§ **Task instructions**:
Reproduce the data in full, exactly as it appears.

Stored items
[Start of section]

Within ML-r2SCAN+rVV10, the (100) surface of P2S3 (C2/m) (from the bulk band edges) is found to have an ionization potential of 5.54 eV.

The (011) surface of copper(II) metavanadate (CuV$_2$O$_6$) (P$\bar{1}$) (from the bulk band edges) was studied in ML-hybrid DFT (HSE06), where its ionization potential equals 9.12 eV.

The (100) surface of MgNiO2 (I41/amd) (from the bulk band edges) was studied in ML-hybrid DFT (HSE06), where its ionization potential equals 5.83 eV.

The (21-31) surface of Cs12BaI14 (R-3) (from the bulk band edges) was studied in ML-DFT (r2SCAN), where its ionization potential equals 5.41 eV.

the K$_6$Pd$_3$Au$_2$F$_{17}$(11$\bar{1}$) surface (P2$_1$/c) (from the bulk band edges) was studied in ML-DFT (r2SCAN), where its ionization potential equals 5.69 eV.

the H$_8$C$_9$NClO$_3$(11$\bar{2}$0) surface (P6$_3$mc) (from the bulk band edges) was studied in ML-DFT (r2SCAN), where its ionization potential equals 5.87 eV.

The (11-1) surface of Ba6RhN2Br3 (C2/m) (from the bulk band edges) was studied in ML-r2SCAN+rVV10, where its ionization potential equals 2.89 eV.

the Ac$_3$NbO$_7$(010) surface (Pnma) (from the bulk band edges) was studied in ML-hybrid DFT (HSE06), where its ionization potential equals 4.30 eV.

Within ML-hybrid DFT (HSE06), the (111) surface of barium cuprate (BaCuO$_2$) (Cmcm) (from the bulk band edges) is found to have an ionization potential of 4.91 eV.

Within ML-DFT (r2SCAN), the (10-10) surface of Nd3NiGaS7 (P63) (from the bulk band edges) (remark: 4f levels left out) is found to have an ionization potential of 5.65 eV.

Within ML-DFT (r2SCAN), the Mg$_3$GeO$_5$(111) surface (P4/nmm) (from the bulk band edges) is found to have an ionization potential of 6.02 eV.

The (103) surface of Ge$_2$O(BO$_3$) (P2$_1$/c) (from the bulk band edges) was studied in ML-hybrid DFT (HSE06), where its ionization potential equals 6.93 eV.

The (110) surface of germanium(IV) oxide (GeO$_2$) (C2/c) (from the bulk band edges) was studied in ML-DFT (r2SCAN), where its ionization potential equals 8.90 eV.

The (10-13) surface of Ge3TeSe2 (P3m1) (from the bulk band edges) was studied in ML-hybrid DFT (HSE06), where its ionization potential equals 4.78 eV.

Within ML-DFT (r2SCAN), the (100) surface of malayaite (CaSnSiO$_5$) (from the bulk band edges) is found to have an ionization potential of 7.21 eV.

The (103) surface of baria (BaO) (P4/nmm) (from the bulk band edges) was studied in ML-hybrid DFT (HSE06), where its ionization potential equals 3.58 eV.

an YBiSc2S6(0001) slab (R3) (from the bulk band edges) was studied in ML-DFT (r2SCAN), where its ionization potential equals 6.05 eV.

Within ML-hybrid DFT (HSE06), the Ag$_2$PdSnF$_8$(110) surface (P$\bar{1}$) (from the bulk band edges) is found to have an ionization potential of 7.79 eV.

The (110) surface of Li2CaPN3 (C2/c) (from the bulk band edges) was studied in ML-hybrid DFT (HSE06), where its ionization potential equals 3.72 eV.

the BaCa$_2$Te$_3$(0001) surface (P$\bar{3}$m1) (from the bulk band edges) was studied in ML-DFT (r2SCAN), where its ionization potential equals 2.93 eV.

Within ML-DFT (r2SCAN), the CsLi$_5$Se$_3$(001) surface (Pmma) (from the bulk band edges) is found to have an ionization potential of 2.78 eV.

The (120) surface of HgZn3Te4 (Pmn21) (from the bulk band edges) was studied in ML-DFT (r2SCAN), where its ionization potential equals 5.19 eV.

the K$_4$Li$_4$CdHI$_5$F$_6$(31$\bar{1}$) surface (C2/c) (from the bulk band edges) was studied in ML-hybrid DFT (HSE06), where its ionization potential equals 6.07 eV.

the Sc$_6$SnGe$_2$Se$_4$S$_8$(100) surface (P2$_1$) (from the bulk band edges) was studied in ML-hybrid DFT (HSE06), where its ionization potential equals 5.29 eV.

The (111) surface of Ba2PtO2 (I4/mmm) (from the bulk band edges) was studied in ML-hybrid DFT (HSE06), where its ionization potential equals 2.86 eV.

the RaCo$_2$(AsO$_4$)$_2$(01$\bar{1}$2) surface (R$\bar{3}$) (from the bulk band edges) was studied in ML-hybrid DFT (HSE06), where its ionization potential equals 6.75 eV.

the Ba$_2$(AsO$_4$)F(20$\bar{1}$) surface (C2/m) (from the bulk band edges) was studied in ML-DFT (r2SCAN), where its ionization potential equals 5.93 eV.

Within ML-hybrid DFT (HSE06), the AlZrBr$_7$(010) surface (Pc) (from the bulk band edges) is found to have an ionization potential of 8.03 eV.

Within ML-hybrid DFT (HSE06), the NaAlSe$_2$(101) surface (I$\bar{4}$2d) (from the bulk band edges) is found to have an ionization potential of 5.87 eV.

the LaCuTeSe(110) surface (P2$_1$/c) (from the bulk band edges) was studied in ML-hybrid DFT (HSE06), where its ionization potential equals 4.70 eV.

The (010) surface of C2H6ZnO6 (P21/c) (from the bulk band edges) was studied in ML-r2SCAN+rVV10, where its ionization potential equals 7.17 eV.

Within ML-hybrid DFT (HSE06), the (010) surface of lithium indium pyrophosphate (LiInP$_2$O$_7$) (P2$_1$) (from the bulk band edges) is found to have an ionization potential of 9.42 eV.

[End of section]

§ **Answer area**:
Within ML-r2SCAN+rVV10, the (100) surface of P2S3 (C2/m) (from the bulk band edges) is found to have an ionization potential of 5.54 eV.

The (011) surface of copper(II) metavanadate (CuV$_2$O$_6$) (P$\bar{1}$) (from the bulk band edges) was studied in ML-hybrid DFT (HSE06), where its ionization potential equals 9.12 eV.

The (100) surface of MgNiO2 (I41/amd) (from the bulk band edges) was studied in ML-hybrid DFT (HSE06), where its ionization potential equals 5.83 eV.

The (21-31) surface of Cs12BaI14 (R-3) (from the bulk band edges) was studied in ML-DFT (r2SCAN), where its ionization potential equals 5.41 eV.

the K$_6$Pd$_3$Au$_2$F$_{17}$(11$\bar{1}$) surface (P2$_1$/c) (from the bulk band edges) was studied in ML-DFT (r2SCAN), where its ionization potential equals 5.69 eV.

the H$_8$C$_9$NClO$_3$(11$\bar{2}$0) surface (P6$_3$mc) (from the bulk band edges) was studied in ML-DFT (r2SCAN), where its ionization potential equals 5.87 eV.

The (11-1) surface of Ba6RhN2Br3 (C2/m) (from the bulk band edges) was studied in ML-r2SCAN+rVV10, where its ionization potential equals 2.89 eV.

the Ac$_3$NbO$_7$(010) surface (Pnma) (from the bulk band edges) was studied in ML-hybrid DFT (HSE06), where its ionization potential equals 4.30 eV.

Within ML-hybrid DFT (HSE06), the (111) surface of barium cuprate (BaCuO$_2$) (Cmcm) (from the bulk band edges) is found to have an ionization potential of 4.91 eV.

Within ML-DFT (r2SCAN), the (10-10) surface of Nd3NiGaS7 (P63) (from the bulk band edges) (remark: 4f levels left out) is found to have an ionization potential of 5.65 eV.

Within ML-DFT (r2SCAN), the Mg$_3$GeO$_5$(111) surface (P4/nmm) (from the bulk band edges) is found to have an ionization potential of 6.02 eV.

The (103) surface of Ge$_2$O(BO$_3$) (P2$_1$/c) (from the bulk band edges) was studied in ML-hybrid DFT (HSE06), where its ionization potential equals 6.93 eV.

The (110) surface of germanium(IV) oxide (GeO$_2$) (C2/c) (from the bulk band edges) was studied in ML-DFT (r2SCAN), where its ionization potential equals 8.90 eV.

The (10-13) surface of Ge3TeSe2 (P3m1) (from the bulk band edges) was studied in ML-hybrid DFT (HSE06), where its ionization potential equals 4.78 eV.

Within ML-DFT (r2SCAN), the (100) surface of malayaite (CaSnSiO$_5$) (from the bulk band edges) is found to have an ionization potential of 7.21 eV.

The (103) surface of baria (BaO) (P4/nmm) (from the bulk band edges) was studied in ML-hybrid DFT (HSE06), where its ionization potential equals 3.58 eV.

an YBiSc2S6(0001) slab (R3) (from the bulk band edges) was studied in ML-DFT (r2SCAN), where its ionization potential equals 6.05 eV.

Within ML-hybrid DFT (HSE06), the Ag$_2$PdSnF$_8$(110) surface (P$\bar{1}$) (from the bulk band edges) is found to have an ionization potential of 7.79 eV.

The (110) surface of Li2CaPN3 (C2/c) (from the bulk band edges) was studied in ML-hybrid DFT (HSE06), where its ionization potential equals 3.72 eV.

the BaCa$_2$Te$_3$(0001) surface (P$\bar{3}$m1) (from the bulk band edges) was studied in ML-DFT (r2SCAN), where its ionization potential equals 2.93 eV.

Within ML-DFT (r2SCAN), the CsLi$_5$Se$_3$(001) surface (Pmma) (from the bulk band edges) is found to have an ionization potential of 2.78 eV.

The (120) surface of HgZn3Te4 (Pmn21) (from the bulk band edges) was studied in ML-DFT (r2SCAN), where its ionization potential equals 5.19 eV.

the K$_4$Li$_4$CdHI$_5$F$_6$(31$\bar{1}$) surface (C2/c) (from the bulk band edges) was studied in ML-hybrid DFT (HSE06), where its ionization potential equals 6.07 eV.

the Sc$_6$SnGe$_2$Se$_4$S$_8$(100) surface (P2$_1$) (from the bulk band edges) was studied in ML-hybrid DFT (HSE06), where its ionization potential equals 5.29 eV.

The (111) surface of Ba2PtO2 (I4/mmm) (from the bulk band edges) was studied in ML-hybrid DFT (HSE06), where its ionization potential equals 2.86 eV.

the RaCo$_2$(AsO$_4$)$_2$(01$\bar{1}$2) surface (R$\bar{3}$) (from the bulk band edges) was studied in ML-hybrid DFT (HSE06), where its ionization potential equals 6.75 eV.

the Ba$_2$(AsO$_4$)F(20$\bar{1}$) surface (C2/m) (from the bulk band edges) was studied in ML-DFT (r2SCAN), where its ionization potential equals 5.93 eV.

Within ML-hybrid DFT (HSE06), the AlZrBr$_7$(010) surface (Pc) (from the bulk band edges) is found to have an ionization potential of 8.03 eV.

Within ML-hybrid DFT (HSE06), the NaAlSe$_2$(101) surface (I$\bar{4}$2d) (from the bulk band edges) is found to have an ionization potential of 5.87 eV.

the LaCuTeSe(110) surface (P2$_1$/c) (from the bulk band edges) was studied in ML-hybrid DFT (HSE06), where its ionization potential equals 4.70 eV.

The (010) surface of C2H6ZnO6 (P21/c) (from the bulk band edges) was studied in ML-r2SCAN+rVV10, where its ionization potential equals 7.17 eV.

Within ML-hybrid DFT (HSE06), the (010) surface of lithium indium pyrophosphate (LiInP$_2$O$_7$) (P2$_1$) (from the bulk band edges) is found to have an ionization potential of 9.42 eV.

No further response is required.